Work to be completed:
What is needed here is an exact repetition of the records below, beginning at the line that has "3.1 | 2194 |" and stopping after the line that has "2.0 | 170 |".

Material provided:
┄┄┄┄┄┄┄┄┄┄

| 360 | 6.90, 7.34 | 13.46, 5.46 | 3.65, 3.37 | 31.0 35.0 18.0 | 4227 |
| 370 | 6.74, 10.00 | 16.30, 11.90 | 7.04, 2.51 | 36.1 42.5 22.3 | 5408 |
| 380 | 6.19, 8.03 | 12.31, 12.13 | 9.76, 2.43 | 32.2 40.8 27.4 | 5360 |
| 390 | 3.68, 5.98 | 8.04, 10.04 | 13.22, 3.94 | 26.8 36.4 33.6 | 5526 |
| 400 | 8.65, 5.82 | 11.04, 14.48 | 16.93, 9.54 | 29.8 43.0 41.1 | 6624 |
| 410 | 6.70, 15.45 | 4.13, 9.03 | 11.18, 21.42 | 44.4 34.7 49.9 | 11167 |
| 420 | -0.36, 7.46 | 7.11, 6.52 | -1.11, 15.34 | 38.4 29.6 50.8 | 10515 |
| 430 | 3.81, 6.65 | 10.95, 10.92 | 0.11, 7.14 | 28.8 38.7 36.3 | 8583 |
| 440 | 3.95, 5.30 | 6.67, 8.28 | 3.78, 5.80 | 24.7 32.8 26.3 | 7029 |
| 450 | 5.93, 11.15 | 10.64, 12.11 | 4.37, 6.80 | 38.2 40.1 29.1 | 9137 |
| 460 | -1.89, 7.30 | 3.50, 13.84 | 4.72, 7.54 | 43.5 43.9 30.9 | 11440 |
| 470 | 0.10, 3.56 | 3.42, 8.74 | 5.66, 9.34 | 25.5 34.5 34.9 | 9184 |
| 480 | 2.92, 2.52 | 7.00, 7.89 | 1.00, 8.92 | 13.8 32.2 38.1 | 8071 |
| 490 | 4.65, 4.20 | 5.94, 10.53 | 0.11, 8.39 | 21.7 37.1 39.0 | 9620 |
| 500 | 3.24, 4.48 | 4.87, 9.15 | -0.81, 4.33 | 21.9 34.6 33.7 | 9095 |
| 510 | 4.00, 3.66 | 10.13, 8.62 | 2.20, 2.54 | 19.3 35.3 13.3 | 6117 |
| 520 | 4.81, 3.88 | 10.05, 19.36 | 3.88, 4.07 | 21.0 48.2 20.6 | 9115 |
| 530 | 5.78, 4.11 | 3.26, 17.54 | 3.48, 3.08 | 22.9 48.7 16.7 | 9490 |
| 540 | 5.54, 4.64 | -5.62, 18.89 | 4.95, 2.86 | 23.9 59.2 18.5 | 11527 |
| 550 | 7.11, 4.68 | -4.36, 8.54 | 5.57, 4.07 | 26.0 53.2 22.5 | 9891 |
| 560 | 9.13, 5.93 | 1.07, 8.27 | 6.45, 2.79 | 30.5 36.6 21.5 | 7930 |
| 570 | 7.73, 12.65 | -1.50, 15.15 | 8.92, 3.72 | 40.4 51.2 27.2 | 12857 |
| 580 | 1.19, 10.88 | -5.92, 10.19 | 10.31, 5.93 | 41.6 57.7 31.9 | 14755 |
| 590 | 2.80, 5.81 | -5.52, 9.05 | 12.92, 7.00 | 26.8 56.9 35.7 | 12684 |
| 600 | 7.65, 7.51 | -6.63, 4.81 | 18.95, 14.73 | 31.8 67.8 45.9 | 13948 |
| 610 | 5.01, 16.14 | -4.04, 2.45 | 3.80, 38.63 | 46.0 66.1 62.4 | 22270 |
| 620 | -2.49, 13.29 | -1.81, 2.10 | -15.75, 15.95 | 51.1 46.2 73.0 | 22625 |
| 630 | -1.95, 9.14 | -0.18, 2.96 | -9.46, 6.77 | 45.8 25.4 71.7 | 18152 |
| 640 | -2.60, 8.75 | -0.80, 3.13 | -5.82, 4.96 | 47.4 31.5 63.8 | 17254 |
| 650 | -4.14, 7.58 | 0.37, 2.92 | -4.44, 4.51 | 52.5 21.0 58.1 | 16284 |
| 660 | -3.57, 5.35 | 0.87, 3.27 | -4.00, 4.17 | 51.3 20.1 56.4 | 15394 |
| 670 | -2.38, 4.04 | 1.61, 4.31 | -3.27, 2.45 | 45.2 22.8 59.9 | 14091 |
| 680 | -1.54, 4.52 | -0.22, 5.45 | -1.76, 1.92 | 38.8 33.2 47.0 | 14070 |
| 690 | -1.45, 4.78 | -0.35, 3.90 | -0.54, 2.01 | 38.5 29.6 27.5 | 12720 |
| 700 | -2.05, 4.86 | -0.09, 4.20 | 0.21, 2.33 | 42.4 28.9 19.4 | 12939 |
| 710 | -2.29, 3.90 | 0.22, 3.53 | 1.04, 3.10 | 44.7 24.7 18.5 | 12461 |
| 720 | -2.71, 3.43 | 0.41, 4.21 | 0.04, 3.70 | 49.4 26.4 26.4 | 13925 |
| 730 | -2.31, 2.38 | -0.42, 5.16 | 0.45, 3.04 | 50.5 33.4 21.1 | 13738 |
| 740 | -1.35, 1.97 | -1.37, 3.93 | 1.49, 3.52 | 40.2 37.2 19.3 | 12738 |
| 750 | -1.37, 2.69 | -1.36, 3.91 | 1.07, 6.10 | 37.8 37.1 30.7 | 14893 |
| 760 | -1.70, 1.69 | -2.11, 2.71 | -1.89, 5.22 | 48.4 46.4 41.5 | 15998 |
| 770 | -1.03, 1.27 | -1.52, 1.98 | -2.06, 3.43 | 41.0 42.9 43.5 | 13903 |
| 780 | -0.43, 1.23 | -0.95, 1.40 | -1.32, 3.34 | 27.2 37.6 36.6 | 11917 |
| 790 | -0.07, 1.70 | -0.30, 1.63 | -2.04, 2.85 | 19.8 23.5 44.9 | 11894 |
| 800 | -0.75, 1.87 | -0.57, 1.82 | -2.05, 2.10 | 31.0 28.0 49.5 | 12963 |
| 810 | -0.64, 1.05 | -0.63, 1.20 | -1.63, 1.20 | 34.5 32.4 54.6 | 11248 |
| 820 | -0.01, 0.90 | -0.04, 0.98 | -0.87, 0.89 | 17.6 18.1 44.3 | 8305 |
| 830 | 0.28, 1.27 | 0.10, 1.29 | -0.38, 1.02 | 12.9 15.7 27.5 | 8155 |
| 840 | 0.12, 1.54 | -0.07, 1.11 | -0.14, 1.15 | 16.5 18.9 20.3 | 8519 |
| 850 | -0.22, 1.39 | 0.14, 0.75 | -0.04, 1.38 | 22.0 13.5 18.6 | 8209 |
| 860 | -0.21, 1.08 | 0.53, 0.78 | -0.53, 1.49 | 22.3 6.2 28.2 | 8263 |
| 870 | -0.20, 0.99 | 0.44, 1.13 | -0.60, 0.86 | 22.5 9.8 36.7 | 8412 |
| 880 | -0.23, 0.59 | 0.17, 0.69 | -0.32, 0.49 | 29.0 12.6 36.8 | 6803 |
| 890 | 0.06, 0.33 | 0.46, 0.39 | 0.02, 0.33 | 19.8 4.7 22.7 | 3849 |
| 900 | 0.33, 0.25 | 0.75, 0.31 | 0.31, 0.29 | 7.5 1.2 8.0 | 2337 |
| 910 | 0.54, 0.25 | 1.00, 0.37 | 0.56, 0.36 | 2.8 0.8 3.1 | 2194 |
| 920 | 0.64, 0.33 | 1.03, 0.58 | 0.59, 0.57 | 2.1 1.9 4.0 | 3140 |
| 930 | 0.64, 0.24 | 0.85, 0.42 | 0.43, 0.41 | 1.8 1.4 5.3 | 2574 |
| 940 | 0.76, 0.15 | 0.99, 0.22 | 0.58, 0.22 | 0.6 0.3 2.3 | 1339 |
| 950 | 0.89, 0.11 | 1.15, 0.15 | 0.74, 0.15 | 0.2 0.2 0.7 | 844 |
| 960 | 1.00, 0.09 | 1.28, 0.11 | 0.88, 0.11 | 0.0 0.4 0.2 | 622 |
| 970 | 1.10, 0.08 | 1.39, 0.09 | 0.99, 0.10 | 0.1 0.7 0.1 | 500 |
| 980 | 1.19, 0.07 | 1.49, 0.08 | 1.10, 0.08 | 0.2 1.0 0.1 | 421 |
| 990 | 1.27, 0.06 | 1.58, 0.07 | 1.19, 0.07 | 0.4 1.3 0.2 | 365 |
| 1000 | 1.34, 0.06 | 1.66, 0.06 | 1.27, 0.07 | 0.5 1.6 0.4 | 323 |
| 1010 | 1.40, 0.05 | 1.74, 0.06 | 1.35, 0.06 | 0.7 1.9 0.6 | 291 |
| 1020 | 1.47, 0.05 | 1.81, 0.05 | 1.42, 0.05 | 0.9 2.2 0.8 | 264 |
| 1030 | 1.53, 0.04 | 1.87, 0.05 | 1.48, 0.05 | 1.1 2.4 1.0 | 242 |
| 1040 | 1.58, 0.04 | 1.93, 0.04 | 1.54, 0.05 | 1.3 2.7 1.2 | 223 |
| 1050 | 1.63, 0.04 | 1.99, 0.04 | 1.60, 0.04 | 1.5 2.9 1.4 | 207 |
| 1060 | 1.68, 0.04 | 2.04, 0.04 | 1.66, 0.04 | 1.7 3.1 1.6 | 194 |
| 1070 | 1.73, 0.03 | 2.09, 0.04 | 1.71, 0.04 | 1.8 3.3 1.8 | 181 |
| 1080 | 1.77, 0.03 | 2.14, 0.03 | 1.75, 0.04 | 2.0 3.5 2.0 | 170 |

The imaginary permittivity (top) and the reflectivity at normal incidence (bottom) of polymorph F2 of YScAl16Hg2O28, for light polarised along each Cartesian axis. Each line has an assumed width of 3 cm⁻¹ plus 2% of its frequency.

Without damping, the widest bands of negative permittivity are 871–890 cm⁻¹ along x; 599–619 cm⁻¹ along y; 871–891 cm⁻¹ along z. The widest bands were found on a grid that stops at some weak modes' narrow breaks and steps over others; with no break under 0.5 cm⁻¹ ending one, the widest is 610–643 cm⁻¹ along z; only bands with an end that moves by over 3% are named, and only for this ordering.

## Error bars

The whole strength is 38387 ± 105 km/mol per formula unit. Worked out again, it changes by 104.2 with the Born charges raised by the program's estimate of their error. With the field's response in HSE06 instead it is 38263 km/mol per formula unit, which the error bar leaves out.

The error bars are numerical, and rounded up. They leave out the functional's own error, which is usually the larger, and all effects of temperature.

## Limits

Widths are assumed. Overtones, combinations, free carriers and the shifts that a powder's grains cause are left out.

┄┄┄┄┄┄┄┄┄┄

Answer to the problem:
| 910 | 0.54, 0.25 | 1.00, 0.37 | 0.56, 0.36 | 2.8 0.8 3.1 | 2194 |
| 920 | 0.64, 0.33 | 1.03, 0.58 | 0.59, 0.57 | 2.1 1.9 4.0 | 3140 |
| 930 | 0.64, 0.24 | 0.85, 0.42 | 0.43, 0.41 | 1.8 1.4 5.3 | 2574 |
| 940 | 0.76, 0.15 | 0.99, 0.22 | 0.58, 0.22 | 0.6 0.3 2.3 | 1339 |
| 950 | 0.89, 0.11 | 1.15, 0.15 | 0.74, 0.15 | 0.2 0.2 0.7 | 844 |
| 960 | 1.00, 0.09 | 1.28, 0.11 | 0.88, 0.11 | 0.0 0.4 0.2 | 622 |
| 970 | 1.10, 0.08 | 1.39, 0.09 | 0.99, 0.10 | 0.1 0.7 0.1 | 500 |
| 980 | 1.19, 0.07 | 1.49, 0.08 | 1.10, 0.08 | 0.2 1.0 0.1 | 421 |
| 990 | 1.27, 0.06 | 1.58, 0.07 | 1.19, 0.07 | 0.4 1.3 0.2 | 365 |
| 1000 | 1.34, 0.06 | 1.66, 0.06 | 1.27, 0.07 | 0.5 1.6 0.4 | 323 |
| 1010 | 1.40, 0.05 | 1.74, 0.06 | 1.35, 0.06 | 0.7 1.9 0.6 | 291 |
| 1020 | 1.47, 0.05 | 1.81, 0.05 | 1.42, 0.05 | 0.9 2.2 0.8 | 264 |
| 1030 | 1.53, 0.04 | 1.87, 0.05 | 1.48, 0.05 | 1.1 2.4 1.0 | 242 |
| 1040 | 1.58, 0.04 | 1.93, 0.04 | 1.54, 0.05 | 1.3 2.7 1.2 | 223 |
| 1050 | 1.63, 0.04 | 1.99, 0.04 | 1.60, 0.04 | 1.5 2.9 1.4 | 207 |
| 1060 | 1.68, 0.04 | 2.04, 0.04 | 1.66, 0.04 | 1.7 3.1 1.6 | 194 |
| 1070 | 1.73, 0.03 | 2.09, 0.04 | 1.71, 0.04 | 1.8 3.3 1.8 | 181 |
| 1080 | 1.77, 0.03 | 2.14, 0.03 | 1.75, 0.04 | 2.0 3.5 2.0 | 170 |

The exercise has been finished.